### [TASK ITEM]
Return all lines of the records that contain the word "plasma".

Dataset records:

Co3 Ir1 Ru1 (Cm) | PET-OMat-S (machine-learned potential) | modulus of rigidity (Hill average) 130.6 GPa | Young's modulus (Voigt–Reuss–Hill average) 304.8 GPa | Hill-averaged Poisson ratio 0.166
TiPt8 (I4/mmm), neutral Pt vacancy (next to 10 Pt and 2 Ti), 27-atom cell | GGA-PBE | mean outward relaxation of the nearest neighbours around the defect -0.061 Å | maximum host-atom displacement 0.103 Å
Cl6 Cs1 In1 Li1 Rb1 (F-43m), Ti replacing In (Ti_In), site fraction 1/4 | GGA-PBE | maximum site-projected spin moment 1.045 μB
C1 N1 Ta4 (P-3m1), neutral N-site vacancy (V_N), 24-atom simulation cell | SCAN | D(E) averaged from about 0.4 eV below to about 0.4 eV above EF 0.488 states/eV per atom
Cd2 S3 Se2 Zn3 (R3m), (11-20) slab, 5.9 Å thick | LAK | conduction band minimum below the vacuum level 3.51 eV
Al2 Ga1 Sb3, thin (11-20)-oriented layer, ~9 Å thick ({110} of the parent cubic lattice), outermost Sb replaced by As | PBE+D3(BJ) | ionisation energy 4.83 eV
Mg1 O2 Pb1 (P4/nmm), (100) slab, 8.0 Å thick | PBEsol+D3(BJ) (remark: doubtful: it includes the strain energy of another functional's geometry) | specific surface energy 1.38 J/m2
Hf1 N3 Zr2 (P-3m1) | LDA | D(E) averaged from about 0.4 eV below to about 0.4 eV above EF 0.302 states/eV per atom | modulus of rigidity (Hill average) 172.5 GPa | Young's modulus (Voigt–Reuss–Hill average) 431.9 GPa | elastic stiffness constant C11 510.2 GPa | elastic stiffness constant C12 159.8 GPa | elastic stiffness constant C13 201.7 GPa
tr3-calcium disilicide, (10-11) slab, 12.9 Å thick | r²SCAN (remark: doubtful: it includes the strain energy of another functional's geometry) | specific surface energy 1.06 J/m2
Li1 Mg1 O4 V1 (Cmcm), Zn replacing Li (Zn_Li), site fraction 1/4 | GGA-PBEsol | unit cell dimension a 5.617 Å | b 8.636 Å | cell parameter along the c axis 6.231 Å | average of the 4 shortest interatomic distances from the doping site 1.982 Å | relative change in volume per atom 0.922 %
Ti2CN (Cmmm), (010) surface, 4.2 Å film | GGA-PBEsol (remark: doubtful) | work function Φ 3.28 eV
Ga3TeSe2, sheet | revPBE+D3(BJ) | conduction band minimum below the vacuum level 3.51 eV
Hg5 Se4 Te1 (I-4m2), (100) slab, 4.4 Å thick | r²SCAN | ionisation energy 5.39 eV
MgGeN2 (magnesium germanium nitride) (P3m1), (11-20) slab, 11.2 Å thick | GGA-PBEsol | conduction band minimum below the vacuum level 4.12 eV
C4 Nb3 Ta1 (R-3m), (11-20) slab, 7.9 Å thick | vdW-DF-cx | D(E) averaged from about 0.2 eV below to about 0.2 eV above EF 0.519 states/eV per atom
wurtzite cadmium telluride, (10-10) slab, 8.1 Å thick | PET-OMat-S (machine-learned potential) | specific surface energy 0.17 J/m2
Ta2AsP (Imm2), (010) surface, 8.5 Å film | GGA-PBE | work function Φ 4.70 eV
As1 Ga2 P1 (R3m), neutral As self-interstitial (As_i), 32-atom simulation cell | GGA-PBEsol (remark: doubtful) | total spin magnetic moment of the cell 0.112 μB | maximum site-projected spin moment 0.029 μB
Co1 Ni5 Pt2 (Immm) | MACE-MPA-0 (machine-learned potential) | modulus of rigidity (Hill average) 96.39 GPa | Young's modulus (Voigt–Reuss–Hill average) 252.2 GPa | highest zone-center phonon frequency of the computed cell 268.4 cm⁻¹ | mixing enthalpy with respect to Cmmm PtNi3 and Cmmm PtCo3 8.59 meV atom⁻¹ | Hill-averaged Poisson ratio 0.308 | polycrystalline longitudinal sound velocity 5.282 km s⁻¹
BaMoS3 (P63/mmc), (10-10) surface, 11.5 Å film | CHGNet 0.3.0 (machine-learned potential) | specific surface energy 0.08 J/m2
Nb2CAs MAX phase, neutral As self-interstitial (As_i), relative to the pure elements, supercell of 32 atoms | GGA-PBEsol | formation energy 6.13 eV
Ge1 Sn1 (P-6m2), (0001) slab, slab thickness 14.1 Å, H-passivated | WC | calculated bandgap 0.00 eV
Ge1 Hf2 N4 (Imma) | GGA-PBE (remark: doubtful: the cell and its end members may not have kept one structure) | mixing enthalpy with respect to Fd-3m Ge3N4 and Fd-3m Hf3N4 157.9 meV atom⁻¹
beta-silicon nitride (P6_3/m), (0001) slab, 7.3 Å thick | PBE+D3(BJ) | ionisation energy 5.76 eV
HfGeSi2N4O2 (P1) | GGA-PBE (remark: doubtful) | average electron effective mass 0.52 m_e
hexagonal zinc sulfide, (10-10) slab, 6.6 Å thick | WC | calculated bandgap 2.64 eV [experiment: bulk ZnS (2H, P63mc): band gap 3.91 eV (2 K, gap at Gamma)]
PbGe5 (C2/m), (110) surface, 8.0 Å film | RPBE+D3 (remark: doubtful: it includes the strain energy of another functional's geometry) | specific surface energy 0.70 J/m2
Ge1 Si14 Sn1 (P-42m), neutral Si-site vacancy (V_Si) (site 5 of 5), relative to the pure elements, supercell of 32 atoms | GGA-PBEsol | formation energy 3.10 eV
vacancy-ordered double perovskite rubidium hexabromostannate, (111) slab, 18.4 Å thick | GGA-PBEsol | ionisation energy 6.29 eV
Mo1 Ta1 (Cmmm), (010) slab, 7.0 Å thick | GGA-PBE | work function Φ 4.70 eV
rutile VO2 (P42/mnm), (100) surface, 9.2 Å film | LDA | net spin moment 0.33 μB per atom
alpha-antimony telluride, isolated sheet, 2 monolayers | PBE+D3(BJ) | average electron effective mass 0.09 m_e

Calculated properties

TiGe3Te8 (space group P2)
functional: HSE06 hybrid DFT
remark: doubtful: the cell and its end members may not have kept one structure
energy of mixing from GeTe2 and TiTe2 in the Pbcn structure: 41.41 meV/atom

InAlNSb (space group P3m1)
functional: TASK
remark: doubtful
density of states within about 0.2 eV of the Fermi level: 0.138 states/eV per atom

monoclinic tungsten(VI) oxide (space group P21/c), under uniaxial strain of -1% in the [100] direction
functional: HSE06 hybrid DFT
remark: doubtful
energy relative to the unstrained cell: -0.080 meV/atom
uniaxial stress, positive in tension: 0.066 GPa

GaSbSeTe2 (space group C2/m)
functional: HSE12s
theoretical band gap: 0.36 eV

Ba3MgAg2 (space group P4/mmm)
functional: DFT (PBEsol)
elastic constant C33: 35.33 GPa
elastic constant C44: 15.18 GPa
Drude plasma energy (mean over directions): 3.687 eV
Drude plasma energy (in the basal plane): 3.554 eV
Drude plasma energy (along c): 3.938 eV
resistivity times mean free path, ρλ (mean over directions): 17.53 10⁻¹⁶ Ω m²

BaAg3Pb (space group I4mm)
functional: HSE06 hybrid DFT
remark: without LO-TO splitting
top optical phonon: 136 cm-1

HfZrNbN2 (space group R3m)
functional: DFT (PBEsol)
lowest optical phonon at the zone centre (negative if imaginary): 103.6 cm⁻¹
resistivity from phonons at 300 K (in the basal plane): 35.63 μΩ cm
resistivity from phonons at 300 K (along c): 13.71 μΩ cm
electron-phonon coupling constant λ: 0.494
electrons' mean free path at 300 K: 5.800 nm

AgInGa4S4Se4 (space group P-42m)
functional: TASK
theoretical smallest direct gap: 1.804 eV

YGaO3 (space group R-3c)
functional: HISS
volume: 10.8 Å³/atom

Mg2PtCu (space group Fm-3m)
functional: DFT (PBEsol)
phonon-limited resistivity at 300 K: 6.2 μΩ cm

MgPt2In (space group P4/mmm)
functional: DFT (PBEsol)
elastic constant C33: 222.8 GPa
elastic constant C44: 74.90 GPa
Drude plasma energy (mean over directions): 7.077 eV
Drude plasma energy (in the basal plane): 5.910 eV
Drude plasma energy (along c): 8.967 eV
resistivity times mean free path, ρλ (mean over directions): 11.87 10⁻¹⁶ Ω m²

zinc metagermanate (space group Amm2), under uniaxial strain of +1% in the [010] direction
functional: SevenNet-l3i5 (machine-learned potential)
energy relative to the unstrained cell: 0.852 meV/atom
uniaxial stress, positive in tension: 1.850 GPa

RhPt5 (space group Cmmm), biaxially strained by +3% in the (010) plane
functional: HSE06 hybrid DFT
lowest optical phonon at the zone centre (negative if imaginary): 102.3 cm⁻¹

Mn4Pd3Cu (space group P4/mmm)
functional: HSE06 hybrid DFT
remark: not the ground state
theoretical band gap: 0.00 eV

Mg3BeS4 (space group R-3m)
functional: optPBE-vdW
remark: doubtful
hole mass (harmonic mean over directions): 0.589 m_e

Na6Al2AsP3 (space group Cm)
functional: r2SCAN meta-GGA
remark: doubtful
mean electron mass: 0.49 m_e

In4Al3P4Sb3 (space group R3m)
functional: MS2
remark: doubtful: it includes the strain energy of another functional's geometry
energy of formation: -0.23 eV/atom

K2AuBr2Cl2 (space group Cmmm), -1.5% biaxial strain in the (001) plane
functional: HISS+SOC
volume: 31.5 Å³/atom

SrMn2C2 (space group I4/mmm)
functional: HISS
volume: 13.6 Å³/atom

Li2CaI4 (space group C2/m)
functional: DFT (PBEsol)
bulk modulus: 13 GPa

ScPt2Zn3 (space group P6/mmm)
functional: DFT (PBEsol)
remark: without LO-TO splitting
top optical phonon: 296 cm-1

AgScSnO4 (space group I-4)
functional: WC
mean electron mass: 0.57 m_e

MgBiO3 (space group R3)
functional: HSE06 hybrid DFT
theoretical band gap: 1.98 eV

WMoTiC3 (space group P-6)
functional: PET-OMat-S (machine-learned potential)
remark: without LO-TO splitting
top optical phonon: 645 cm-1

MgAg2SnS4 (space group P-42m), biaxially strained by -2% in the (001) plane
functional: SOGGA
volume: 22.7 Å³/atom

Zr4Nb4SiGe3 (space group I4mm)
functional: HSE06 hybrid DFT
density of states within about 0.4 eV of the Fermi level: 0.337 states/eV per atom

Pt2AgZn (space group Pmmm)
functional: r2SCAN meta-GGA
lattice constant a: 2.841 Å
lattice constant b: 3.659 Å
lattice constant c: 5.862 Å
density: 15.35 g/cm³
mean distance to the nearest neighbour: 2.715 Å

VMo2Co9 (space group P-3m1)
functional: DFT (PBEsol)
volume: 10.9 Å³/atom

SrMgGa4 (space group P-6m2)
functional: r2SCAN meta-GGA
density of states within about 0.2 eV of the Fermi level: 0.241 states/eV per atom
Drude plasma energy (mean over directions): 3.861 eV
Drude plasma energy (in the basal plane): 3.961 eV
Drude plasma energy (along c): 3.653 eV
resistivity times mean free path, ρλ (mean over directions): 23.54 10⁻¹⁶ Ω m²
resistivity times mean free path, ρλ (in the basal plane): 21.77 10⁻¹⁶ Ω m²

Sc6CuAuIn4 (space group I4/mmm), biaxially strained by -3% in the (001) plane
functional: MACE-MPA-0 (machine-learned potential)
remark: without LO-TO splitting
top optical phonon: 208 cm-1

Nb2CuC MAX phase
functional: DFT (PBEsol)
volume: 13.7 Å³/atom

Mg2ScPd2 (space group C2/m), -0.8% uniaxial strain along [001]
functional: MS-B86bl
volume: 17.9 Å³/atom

### [RESULT]
Drude plasma energy (mean over directions): 3.687 eV
Drude plasma energy (in the basal plane): 3.554 eV
Drude plasma energy (along c): 3.938 eV
Drude plasma energy (mean over directions): 7.077 eV
Drude plasma energy (in the basal plane): 5.910 eV
Drude plasma energy (along c): 8.967 eV
Drude plasma energy (mean over directions): 3.861 eV
Drude plasma energy (in the basal plane): 3.961 eV
Drude plasma energy (along c): 3.653 eV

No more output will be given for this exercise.